ACTION ITEM: Beginning with the first line of the entries below, quote each line until you reach and include the line with "Answer: electron barrier".

── EXERCISE INPUTS ──

Approximate values from a learned model for materials that may not exist

Task: estimate the ML-HSE06 + SOC result for InP/AlSb on InP(001) (remark: this method failed a lab check).
Answer: electron barrier from the first layer into the second 0.58 eV

Q: What does ML-DFT (r2SCAN) give for the (101) surface of BaFeAsF (P4/nmm)?
A: The surface energy is 0.79 J/m².

Task: estimate the ML-r2SCAN+rVV10 on a learned potential's paths result for diffusion of interstitial Mg in cubic MgSb2S4 (Fd-3m, #227) (ion charge: 2, path: the easiest).
Answer: migration barrier 0.55 eV

Q: What does ML-r2SCAN+rVV10 give for amorphous Sb22Ge3Se75 (remark: a learned potential made the glass)?
A: The density is 4.83 g/cm³.

Task: estimate the ML-r2SCAN+rVV10 result for orthorhombic K2SrBr4 (Pbam, #55).
Answer: hole mass 3.04 m_e

Q: What does ML-hybrid DFT (HSE06) give for orthorhombic Zn2NI (Pna21, #33)?
A: The estimated band gap is 3.08 eV.

Q: What does ML-DFT (r2SCAN) give for a (210)-oriented surface of tetragonal VZn4Co (P4/mmm, #123)?
A: The surface energy is 1.53 J/m².

Task: estimate the ML-DFT (r2SCAN) result for hexagonal Y2Sc3Au2 (P63mc, #186).
Answer: plasma frequency 1.41 eV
A fitted model's guesses for known or invented materials

ML-r²SCAN gives Pt9Cu2Al9La8Sr9 in P4mm a density of 6.75 g/cm³.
ML-r2SCAN+U predicts that MnSnF4 (space group I41md) has an in-plane (ab) electron effective mass of 1.3 m_e.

compound	symmetry	method	predicted change in the smallest direct energy gap per unit volumetric strain [eV]
SrZrTi₃N₆	R3	ML-r2SCAN	0.94
Cu₂CaF₆	Pnnm	ML-r2SCAN	1.42
Li₃Ag(NO₃)₄	R32	ML-r2SCAN	0.99
ordered Sn₀.₂₅Ge₀.₇₅Te	R3m	ML-r2SCAN+rVV10	3.25
CsMgPO₄	Pnma	ML-r2SCAN	-5.20
Ba₃Sr₄Sn₃O₁₃	P1	ML-r2SCAN	-7.47
Ca₃Y₄B₈S₂₁	Cmcm	ML-r2SCAN	1.20
Li₂CuO₂	Fm-3	ML-r2SCAN+U	-0.08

melt-quenched amorphous As₃₉In₁₁Se₅₀ by ML-DFT (r2SCAN) (remark: a learned potential made the glass) => εs 14.9
melt-quenched amorphous In₀.₄₅Zn₀.₃₃Ga₀.₂₂O₁.₃₃₅ by ML-DFT (r2SCAN) (remark: a learned potential made the glass) => εs 14.3
amorphous Al52Zr27Y17Hf4 oxynitride with 46% N by ML-DFT (r2SCAN) (remark: a learned potential made the glass) => εs 17.1
amorphous In66Ta34 oxide by ML-DFT (r2SCAN) (remark: a learned potential made the glass) => εs 17.9
melt-quenched amorphous Si₀.₄₂K₀.₃₂B₀.₂₃Li₀.₀₃O₁.₃₆ by ML-DFT (r2SCAN) (remark: a learned potential made the glass) => εs 5.50
melt-quenched amorphous Zr₀.₉₂La₀.₀₈OxNy (N/(N+O) = 0.18) by ML-DFT (r2SCAN) (remark: a learned potential made the glass) => εs 26.4
amorphous Ga50Mg29Zn21 oxide by ML-DFT (r2SCAN) (remark: a learned potential made the glass) => εs 11.1
melt-quenched amorphous Zr₀.₆₄Al₀.₃₆O₁.₈₂ by ML-DFT (r2SCAN) (remark: a learned potential made the glass) => εs 18.5
amorphous Ge27Te62Se11 by ML-DFT (r2SCAN) (remark: a learned potential made the glass) => εs 23.6
melt-quenched amorphous Si₀.₅₁B₀.₄₉OxNy (N/(N+O) = 0.42) by ML-DFT (r2SCAN) (remark: a learned potential made the glass) => εs 4.78
melt-quenched amorphous Si₀.₈₅Al₀.₁₂Y₀.₀₃O₁.₉₂₅ by ML-DFT (r2SCAN) (remark: a learned potential made the glass) => εs 4.34
melt-quenched amorphous Zr₀.₉₈Hf₀.₀₂O₂ by ML-DFT (r2SCAN) (remark: a learned potential made the glass) => εs 24.3
amorphous Al75Ta25 oxide by ML-DFT (r2SCAN) (remark: a learned potential made the glass) => εs 10.9
amorphous Co41B38Al21 oxide by ML-DFT (r2SCAN) (remark: a learned potential made the glass) => εs 7.9
amorphous C52Si35Hf13 oxide by ML-DFT (r2SCAN) (remark: a learned potential made the glass) => εs 5.12
melt-quenched amorphous Al₀.₄₁Mg₀.₃₉Hf₀.₂O₁.₄₀₅ by ML-DFT (r2SCAN) (remark: a learned potential made the glass) => εs 11.4
amorphous Bi68W32 oxide by ML-DFT (r2SCAN) (remark: a learned potential made the glass) => εs 22.2
melt-quenched amorphous Sn₀.₅₃Zn₀.₂₅Si₀.₂₂O₁.₇₅ by ML-DFT (r2SCAN) (remark: a learned potential made the glass) => εs 11.9
melt-quenched amorphous Pb₀.₅₇Ba₀.₃₈Bi₀.₀₅O₁.₀₂₅ by ML-DFT (r2SCAN) (remark: a learned potential made the glass) => εs 15.5
melt-quenched amorphous Al₀.₅₆Ge₀.₁₇Ba₀.₁₄Si₀.₁₃OxNy (N/(N+O) = 0.43) by ML-DFT (r2SCAN) (remark: a learned potential made the glass) => εs 10.3
amorphous Si66Co22B12 oxide by ML-DFT (r2SCAN) (remark: a learned potential made the glass) => εs 4.62
melt-quenched amorphous La₀.₇₃Hf₀.₂Zr₀.₀₇O₁.₆₃₅ by ML-DFT (r2SCAN) (remark: a learned potential made the glass) => εs 25.1
melt-quenched amorphous Zn₀.₅₃In₀.₂₆Sn₀.₂₁O₁.₃₄ by ML-DFT (r2SCAN) (remark: a learned potential made the glass) => εs 14.8
melt-quenched amorphous Al₀.₄₉Ca₀.₂₈P₀.₂₃O₁.₅₉ by ML-DFT (r2SCAN) (remark: a learned potential made the glass) => εs 8.0
melt-quenched amorphous Al₀.₅₄Hf₀.₂₇La₀.₁₉O₁.₆₃₅ by ML-DFT (r2SCAN) (remark: a learned potential made the glass) => εs 14.7
melt-quenched amorphous Zn₀.₅₇Te₀.₄₃O₁.₄₃ by ML-DFT (r2SCAN) (remark: a learned potential made the glass) => εs 15.7
amorphous In59Mg27Zr14 oxide by ML-DFT (r2SCAN) (remark: a learned potential made the glass) => εs 16.1
melt-quenched amorphous Li₀.₅₂Si₀.₃₈Al₀.₁O₁.₁₇ by ML-DFT (r2SCAN) (remark: a learned potential made the glass) => εs 6.51
melt-quenched amorphous As₃₄S₄₅Se₂₁ by ML-DFT (r2SCAN) (remark: a learned potential made the glass) => εs 8.9
melt-quenched amorphous Zr₀.₇₃La₀.₁₆Ti₀.₁₁O₁.₉₂ by ML-DFT (r2SCAN) (remark: a learned potential made the glass) => εs 24.3
melt-quenched amorphous La₀.₅₈Hf₀.₂₈Y₀.₀₇B₀.₀₇O₁.₆₄ by ML-DFT (r2SCAN) (remark: a learned potential made the glass) => εs 22.5
amorphous Ge13Si8Sb5Te74 by ML-DFT (r2SCAN) (remark: a learned potential made the glass) => εs 25.0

{"compound": "Ti₅Fe₄In", "space_group": "P4/mmm", "method": "ML-r²SCAN", "resistivity times mean free path [×10⁻¹⁶ Ω m²]": 13.6}
{"compound": "Sn₃Au₄Al₄", "space_group": "Immm", "method": "ML-r²SCAN", "reflectance (650 nm) [%]": 73.0}
{"compound": "LiErSb₂", "space_group": "P4/nmm", "method": "ML-r²SCAN", "states at Fermi level [per eV per atom]": 0.238}
{"compound": "YGe on 3C-SiC(110)", "method": "ML-r2SCAN with HSE06 band edges", "remark": "this method failed a lab check", "hole barrier [eV]": 1.53}
{"compound": "Ca4MnGeO8", "space_group": "P2/m", "method": "ML-r2SCAN+U", "largest atomic moment [μB]": 2.59}
{"compound": "LaYO₃(110) covered by CsBr(100), coincidence cell 3", "method": "ML-r2SCAN+rVV10", "shortest distance across [Å]": 2.82}
{"compound": "Ag₂CrCl₆", "space_group": "P1̄", "method": "ML-r2SCAN+U", "resistivity times mean free path along best axis [×10⁻¹⁶ Ω m²]": 72}
{"compound": "LaCo₄Si₃", "space_group": "P4/mmm", "method": "ML-r²SCAN", "unscreened plasma energy of free electrons [eV]": 3.87}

# Predictions of a model fitted to DFT

1. TiN(001)/ScB2(10−11): ML-r2SCAN+rVV10 (remark: this method failed a lab check) work of separation 1.8 J m-2
2. Al2MgP4Sn in I-42m: ML-HSEsol static dielectric constant 10
3. MnIn2As2S2 in C2: ML-HSE06 high-frequency relative permittivity 9
4. FeLa2MgO6 in P2_1/c: ML-r²SCAN (remark: without LO-TO splitting) highest-frequency Γ mode without LO–TO splitting 672 cm⁻¹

───

ANSWER SPACE:
Approximate values from a learned model for materials that may not exist

Task: estimate the ML-HSE06 + SOC result for InP/AlSb on InP(001) (remark: this method failed a lab check).
Answer: electron barrier from the first layer into the second 0.58 eV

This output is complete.